Brief: Of all the lines in the entries below, give again exactly those starting at the line containing "inverse spinel magnesium" and ending at the line containing "Sc₃C₂(20-1) surface [C2/m];", both ends included, and no others.

Stored data:
Hf₃GeO₈(112) surface [I-42m]; r2SCAN meta-GGA; surface energy 1.52 J/m2
ordered MgSe₀.₇₅S₀.₂₅(10-13) surface [P-6m2]; r2SCAN+rVV10; surface energy 0.81 J/m2
NdThCN(210) surface [P4/nmm]; r2SCAN meta-GGA; surface energy 1.12 J/m2
Al2O3 [P63/mmc], (10-14) surface; r2SCAN meta-GGA; surface energy 1.47 J/m2 [experimental value: Al2O3 (phase not stated): mean surface energy 0.9 J/m²]
wolframite-type magnesium molybdate(11-1) surface; r2SCAN meta-GGA; surface energy 0.75 J/m2
CsLi₃Ba₄As₃(0001) surface [P-6m2]; r2SCAN+rVV10; surface energy 0.20 J/m2
hafnium diarsenide (HfAs₂) [Pnma], (101) surface; r2SCAN meta-GGA; surface energy 1.12 J/m2
MgCu₃(11-26) surface [R-3m]; r2SCAN meta-GGA; surface energy 1.41 J/m2
Cu₉O₁₀(001) surface [P-1]; r2SCAN+U+rVV10; surface energy 0.40 J/m2
LaVC₂(102) surface [Pnma]; r2SCAN meta-GGA; surface energy 1.38 J/m2
inverse spinel magnesium gallium oxide(001) surface [Imma]; r2SCAN meta-GGA; surface energy 1.49 J/m2
ZnNiP₂S₆(001) surface [P2₁/c]; r2SCAN+rVV10; surface energy 0.15 J/m2
Zr₂ZnC(20-21) surface [P6₃/mmc]; r2SCAN meta-GGA; surface energy 1.55 J/m2
Hf₆ReZn₅(010) surface [Cmmm]; DFT (PBEsol); surface energy 1.95 J/m2
titanium monoboride (TiB) [Pnma], (210) surface; r2SCAN meta-GGA; surface energy 2.88 J/m2
PtHg2 [P4/mmm], (101) surface; r2SCAN meta-GGA; surface energy 0.76 J/m2
Sc₃C₂(20-1) surface [C2/m]; r2SCAN meta-GGA; surface energy 1.47 J/m2
magnesium monosulfide (MgS) [Cm], (100) surface; r2SCAN meta-GGA; surface energy 0.49 J/m2
Al₅Si₁₈C₂₀PN₄(001) surface [P1]; r2SCAN meta-GGA (remark: may be polar); surface energy 3.45 J/m2
Hf7V9Si8 [P4mm], (111) surface; r2SCAN meta-GGA; surface energy 2.54 J/m2
AgZnAl [P-3m1], (01-11) surface; r2SCAN meta-GGA; surface energy 0.83 J/m2
CaNi₂As₂(001) surface [I4/mmm], spin-restricted; r2SCAN meta-GGA; surface energy 0.88 J/m2
VAl₁₄(001) surface [P4₂/mnm]; r2SCAN meta-GGA; surface energy 1.05 J/m2
B2AsP [P-4m2], (001) surface; r2SCAN+rVV10 (remark: may be polar); surface energy 2.09 J/m2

Answer box:
inverse spinel magnesium gallium oxide(001) surface [Imma]; r2SCAN meta-GGA; surface energy 1.49 J/m2
ZnNiP₂S₆(001) surface [P2₁/c]; r2SCAN+rVV10; surface energy 0.15 J/m2
Zr₂ZnC(20-21) surface [P6₃/mmc]; r2SCAN meta-GGA; surface energy 1.55 J/m2
Hf₆ReZn₅(010) surface [Cmmm]; DFT (PBEsol); surface energy 1.95 J/m2
titanium monoboride (TiB) [Pnma], (210) surface; r2SCAN meta-GGA; surface energy 2.88 J/m2
PtHg2 [P4/mmm], (101) surface; r2SCAN meta-GGA; surface energy 0.76 J/m2
Sc₃C₂(20-1) surface [C2/m]; r2SCAN meta-GGA; surface energy 1.47 J/m2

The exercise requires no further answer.